▶ [TASK INSTRUCTIONS]: Search the data below for the string "atoms". Extract every line that contains it.

Saved data entries:
= Beginning of Section =

Relaxed surfaces of Y4Pt9Al27 (C2/m)

Miller indices refer to the conventional cell with roughly a = 7.5 Å, b = 12.9 Å, c = 14.3 Å, beta = 90.1°. A slab's termination, or an adsorbate's site, needn't be the most stable one. Unless it was free, the lattice is the bulk crystal's, which may come from another functional.

A (001) slab with CO added as an adsorbate (54 Al, 1 C, 1 O, 18 Pt and 8 Y atoms), relaxed in r2SCAN with the first 59 atoms held:
82
Lattice="7.4958 0 0 0 12.9615 0 0 0 29.5479" pbc="T T F"
Al 1.037 0 6.578
Al 3.282 1.295 6.597
Al 3.282 11.667 6.597
Al 1.158 2.308 7.892
Al 1.158 10.654 7.892
Al 5.092 0 8.067
Al 5.028 4.382 8.065
Al 5.028 8.58 8.065
Al 1.249 6.481 8.25
Pt 3.753 2.263 8.848
Pt 3.753 10.698 8.848
Pt 7.487 0 8.85
Pt 7.465 4.289 8.895
Pt 3.798 6.481 8.889
Pt 7.465 8.672 8.895
Al 2.51 0 9.07
Al 6.269 6.481 9.231
Al 6.231 2.17 9.312
Al 2.486 4.361 9.264
Al 2.486 8.6 9.264
Al 6.231 10.792 9.312
Al 6.497 0 11.13
Al 4.192 1.324 11.129
Y 1.267 2.115 11.068
Y 1.267 10.846 11.068
Al 4.192 11.638 11.129
Y 4.994 4.346 11.151
Al 0.463 5.149 11.172
Al 2.773 6.481 11.158
Al 0.463 7.813 11.172
Y 4.994 8.616 11.151
Al 6.25 2.157 12.787
Al 2.487 4.322 12.818
Al 2.487 8.639 12.818
Al 6.25 10.805 12.787
Al 6.248 6.481 12.936
Al 2.515 0 12.963
Pt 0.006 0 13.484
Pt 3.756 2.226 13.505
Pt 7.492 4.254 13.543
Pt 7.492 8.707 13.543
Pt 3.756 10.735 13.505
Pt 3.746 6.481 13.564
Al 5 0 14.112
Al 1.238 6.481 14.085
Al 1.265 2.159 14.23
Al 1.265 10.803 14.23
Al 4.999 4.324 14.261
Al 4.999 8.637 14.261
Al 0.979 0 15.89
Al 3.29 1.332 15.876
Y 6.254 2.135 15.897
Al 7.056 5.157 15.919
Al 4.752 6.481 15.918
Al 7.056 7.804 15.919
Y 6.254 10.827 15.897
Al 3.29 11.63 15.876
Y 2.486 4.366 15.98
Y 2.486 8.596 15.98
Al 5.028 8.648 17.746
Al 4.983 0.001 17.838
Al 1.26 2.135 17.831
Al 5.005 4.322 17.774
Al 1.263 10.838 17.797
Al 1.245 6.45 17.91
Pt 3.788 2.189 18.131
Pt 7.449 12.958 18.15
Pt 7.494 4.245 18.234
Pt 3.748 6.497 18.208
Pt 0.028 8.708 18.228
Pt 3.787 10.768 18.15
Al 2.506 0.004 18.8
Al 6.227 2.116 18.994
Al 6.141 6.485 18.998
Al 6.232 10.847 18.986
Al 2.567 8.795 19.131
Al 2.575 4.175 19.191
Al 0.469 7.726 20.489
Al 0.29 5.042 20.602
Al 2.911 6.627 20.559
C 2.139 4.785 21.082
O 3.031 5.399 21.88

A (001) slab with CO added as an adsorbate (54 Al, 1 C, 1 O, 18 Pt and 8 Y atoms), relaxed in r2SCAN with the first 59 atoms held:
82
Lattice="7.4958 0 0 0 12.9615 0 0 0 29.5479" pbc="T T F"
Al 1.037 0 6.578
Al 3.282 1.295 6.597
Al 3.282 11.667 6.597
Al 1.158 2.308 7.892
Al 1.158 10.654 7.892
Al 5.092 0 8.067
Al 5.028 4.382 8.065
Al 5.028 8.58 8.065
Al 1.249 6.481 8.25
Pt 3.753 2.263 8.848
Pt 3.753 10.698 8.848
Pt 7.487 0 8.85
Pt 7.465 4.289 8.895
Pt 3.798 6.481 8.889
Pt 7.465 8.672 8.895
Al 2.51 0 9.07
Al 6.269 6.481 9.231
Al 6.231 2.17 9.312
Al 2.486 4.361 9.264
Al 2.486 8.6 9.264
Al 6.231 10.792 9.312
Al 6.497 0 11.13
Al 4.192 1.324 11.129
Y 1.267 2.115 11.068
Y 1.267 10.846 11.068
Al 4.192 11.638 11.129
Y 4.994 4.346 11.151
Al 0.463 5.149 11.172
Al 2.773 6.481 11.158
Al 0.463 7.813 11.172
Y 4.994 8.616 11.151
Al 6.25 2.157 12.787
Al 2.487 4.322 12.818
Al 2.487 8.639 12.818
Al 6.25 10.805 12.787
Al 6.248 6.481 12.936
Al 2.515 0 12.963
Pt 0.006 0 13.484
Pt 3.756 2.226 13.505
Pt 7.492 4.254 13.543
Pt 7.492 8.707 13.543
Pt 3.756 10.735 13.505
Pt 3.746 6.481 13.564
Al 5 0 14.112
Al 1.238 6.481 14.085
Al 1.265 2.159 14.23
Al 1.265 10.803 14.23
Al 4.999 4.324 14.261
Al 4.999 8.637 14.261
Al 0.979 0 15.89
Al 3.29 1.332 15.876
Y 6.254 2.135 15.897
Al 7.056 5.157 15.919
Al 4.752 6.481 15.918
Al 7.056 7.804 15.919
Y 6.254 10.827 15.897
Al 3.29 11.63 15.876
Y 2.486 4.366 15.98
Y 2.486 8.596 15.98
Al 5.02 4.311 17.749
Al 4.985 0 17.811
Al 1.272 2.118 17.776
Al 5.02 8.65 17.75
Al 1.272 10.844 17.775
Al 1.231 6.481 17.893
Pt 3.791 2.19 18.148
Pt 3.791 10.772 18.147
Pt 7.454 0 18.158
Pt 0.01 4.224 18.194
Pt 3.75 6.481 18.213
Pt 0.011 8.737 18.195
Al 2.508 0 18.786
Al 6.226 2.097 18.976
Al 6.168 6.48 18.968
Al 6.226 10.865 18.976
Al 2.581 4.165 19.131
Al 2.58 8.799 19.131
Al 0.452 5.174 20.463
Al 2.744 6.484 20.464
Al 0.45 7.788 20.464
C 3.548 6.438 22.265
O 3.922 6.401 23.341

A (001) slab (54 Al, 18 Pt and 8 Y atoms), relaxed in HSE06+D4 with the first 59 atoms held:
80
Lattice="7.4958 0 0 0 12.9615 0 0 0 29.5479" pbc="T T F"
Al 1.037 0 6.578
Al 3.282 1.295 6.597
Al 3.282 11.667 6.597
Al 1.158 2.308 7.892
Al 1.158 10.654 7.892
Al 5.092 0 8.067
Al 5.028 4.382 8.065
Al 5.028 8.58 8.065
Al 1.249 6.481 8.25
Pt 3.753 2.263 8.848
Pt 3.753 10.698 8.848
Pt 7.487 0 8.85
Pt 7.465 4.289 8.895
Pt 3.798 6.481 8.889
Pt 7.465 8.672 8.895
Al 2.51 0 9.07
Al 6.269 6.481 9.231
Al 6.231 2.17 9.312
Al 2.486 4.361 9.264
Al 2.486 8.6 9.264
Al 6.231 10.792 9.312
Al 6.497 0 11.13
Al 4.192 1.324 11.129
Y 1.267 2.115 11.068
Y 1.267 10.846 11.068
Al 4.192 11.638 11.129
Y 4.994 4.346 11.151
Al 0.463 5.149 11.172
Al 2.773 6.481 11.158
Al 0.463 7.813 11.172
Y 4.994 8.616 11.151
Al 6.25 2.157 12.787
Al 2.487 4.322 12.818
Al 2.487 8.639 12.818
Al 6.25 10.805 12.787
Al 6.248 6.481 12.936
Al 2.515 0 12.963
Pt 0.006 0 13.484
Pt 3.756 2.226 13.505
Pt 7.492 4.254 13.543
Pt 7.492 8.707 13.543
Pt 3.756 10.735 13.505
Pt 3.746 6.481 13.564
Al 5 0 14.112
Al 1.238 6.481 14.085
Al 1.265 2.159 14.23
Al 1.265 10.803 14.23
Al 4.999 4.324 14.261
Al 4.999 8.637 14.261
Al 0.979 0 15.89
Al 3.29 1.332 15.876
Y 6.254 2.135 15.897
Al 7.056 5.157 15.919
Al 4.752 6.481 15.918
Al 7.056 7.804 15.919
Y 6.254 10.827 15.897
Al 3.29 11.63 15.876
Y 2.486 4.366 15.98
Y 2.486 8.596 15.98
Al 5.009 4.306 17.697
Al 5.009 8.656 17.697
Al 4.985 0 17.786
Al 1.264 2.125 17.754
Al 1.264 10.837 17.754
Al 1.236 6.481 17.864
Pt 7.45 0 18.123
Pt 3.786 2.194 18.118
Pt 3.786 10.767 18.118
Pt 7.493 4.221 18.162
Pt 3.743 6.481 18.15
Pt 7.493 8.74 18.162
Al 2.507 0 18.744
Al 6.225 2.097 18.947
Al 6.145 6.481 18.909
Al 6.225 10.864 18.947
Al 2.601 4.162 19.129
Al 2.601 8.8 19.129
Al 0.458 5.184 20.387
Al 2.717 6.481 20.395
Al 0.458 7.777 20.387

A (001) slab with CO added as an adsorbate (54 Al, 1 C, 1 O, 18 Pt and 8 Y atoms), relaxed in HSE06+D4 with the first 59 atoms held:
82
Lattice="7.4958 0 0 0 12.9615 0 0 0 29.5479" pbc="T T F"
Al 1.037 0 6.578
Al 3.282 1.295 6.597
Al 3.282 11.667 6.597
Al 1.158 2.308 7.892
Al 1.158 10.654 7.892
Al 5.092 0 8.067
Al 5.028 4.382 8.065
Al 5.028 8.58 8.065
Al 1.249 6.481 8.25
Pt 3.753 2.263 8.848
Pt 3.753 10.698 8.848
Pt 7.487 0 8.85
Pt 7.465 4.289 8.895
Pt 3.798 6.481 8.889
Pt 7.465 8.672 8.895
Al 2.51 0 9.07
Al 6.269 6.481 9.231
Al 6.231 2.17 9.312
Al 2.486 4.361 9.264
Al 2.486 8.6 9.264
Al 6.231 10.792 9.312
Al 6.497 0 11.13
Al 4.192 1.324 11.129
Y 1.267 2.115 11.068
Y 1.267 10.846 11.068
Al 4.192 11.638 11.129
Y 4.994 4.346 11.151
Al 0.463 5.149 11.172
Al 2.773 6.481 11.158
Al 0.463 7.813 11.172
Y 4.994 8.616 11.151
Al 6.25 2.157 12.787
Al 2.487 4.322 12.818
Al 2.487 8.639 12.818
Al 6.25 10.805 12.787
Al 6.248 6.481 12.936
Al 2.515 0 12.963
Pt 0.006 0 13.484
Pt 3.756 2.226 13.505
Pt 7.492 4.254 13.543
Pt 7.492 8.707 13.543
Pt 3.756 10.735 13.505
Pt 3.746 6.481 13.564
Al 5 0 14.112
Al 1.238 6.481 14.085
Al 1.265 2.159 14.23
Al 1.265 10.803 14.23
Al 4.999 4.324 14.261
Al 4.999 8.637 14.261
Al 0.979 0 15.89
Al 3.29 1.332 15.876
Y 6.254 2.135 15.897
Al 7.056 5.157 15.919
Al 4.752 6.481 15.918
Al 7.056 7.804 15.919
Y 6.254 10.827 15.897
Al 3.29 11.63 15.876
Y 2.486 4.366 15.98
Y 2.486 8.596 15.98
Al 5.001 4.319 17.734
Al 5.025 8.659 17.712
Al 4.986 0.006 17.808
Al 1.257 2.144 17.797
Al 1.251 6.453 17.849
Al 1.26 10.838 17.772
Pt 7.447 -0.001 18.115
Pt 3.786 2.196 18.099
Pt 3.788 10.767 18.117
Pt 7.494 4.248 18.188
Pt 3.745 6.5 18.164
Pt 0.032 8.706 18.187
Al 2.506 0.006 18.754
Al 6.14 6.486 18.935
Al 6.226 2.116 18.961
Al 6.236 10.846 18.956
Al 2.571 8.801 19.102
Al 2.575 4.18 19.158
Al 0.474 7.707 20.431
Al 0.275 5.033 20.543
Al 2.945 6.638 20.512
C 2.116 4.812 21.029
O 3.001 5.414 21.829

= End of Section =

▶ [SOLVED EXERCISE]:
A (001) slab with CO added as an adsorbate (54 Al, 1 C, 1 O, 18 Pt and 8 Y atoms), relaxed in r2SCAN with the first 59 atoms held:
A (001) slab with CO added as an adsorbate (54 Al, 1 C, 1 O, 18 Pt and 8 Y atoms), relaxed in r2SCAN with the first 59 atoms held:
A (001) slab (54 Al, 18 Pt and 8 Y atoms), relaxed in HSE06+D4 with the first 59 atoms held:
A (001) slab with CO added as an adsorbate (54 Al, 1 C, 1 O, 18 Pt and 8 Y atoms), relaxed in HSE06+D4 with the first 59 atoms held:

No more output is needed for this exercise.